= What you have to do =
Please return every line of the listing. Keep each one exact.

= Information provided =
■ ■ ■ ■ ■ ■ ■

{"compound": "ZnGeN2", "space_group": "P3m1", "system": "ε = +2.4% along [11-20], all other strain components zero", "method": "DFT (LDA)", "lowest optical phonon at the zone centre (negative if imaginary) [cm⁻¹]": 120.5}
{"compound": "TiVCo2Si2", "space_group": "Pmc21", "method": "PET-OMat-S (machine-learned potential)", "formation energy [eV/atom]": -0.7}
{"compound": "Tl2TeCl6", "space_group": "Fm-3m", "system": "external pressure of 1 GPa", "method": "DFT-PBE", "computed smallest direct gap [eV]": 2.501}
{"compound": "alpha-Li3N", "system": "under biaxial strain of -1.5% in the (10-10) plane", "method": "GW (G0W0 from PBE)", "computed smallest direct gap [eV]": 2.122}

■ ■ ■ ■ ■ ■ ■

= The answer =
{"compound": "ZnGeN2", "space_group": "P3m1", "system": "ε = +2.4% along [11-20], all other strain components zero", "method": "DFT (LDA)", "lowest optical phonon at the zone centre (negative if imaginary) [cm⁻¹]": 120.5}
{"compound": "TiVCo2Si2", "space_group": "Pmc21", "method": "PET-OMat-S (machine-learned potential)", "formation energy [eV/atom]": -0.7}
{"compound": "Tl2TeCl6", "space_group": "Fm-3m", "system": "external pressure of 1 GPa", "method": "DFT-PBE", "computed smallest direct gap [eV]": 2.501}
{"compound": "alpha-Li3N", "system": "under biaxial strain of -1.5% in the (10-10) plane", "method": "GW (G0W0 from PBE)", "computed smallest direct gap [eV]": 2.122}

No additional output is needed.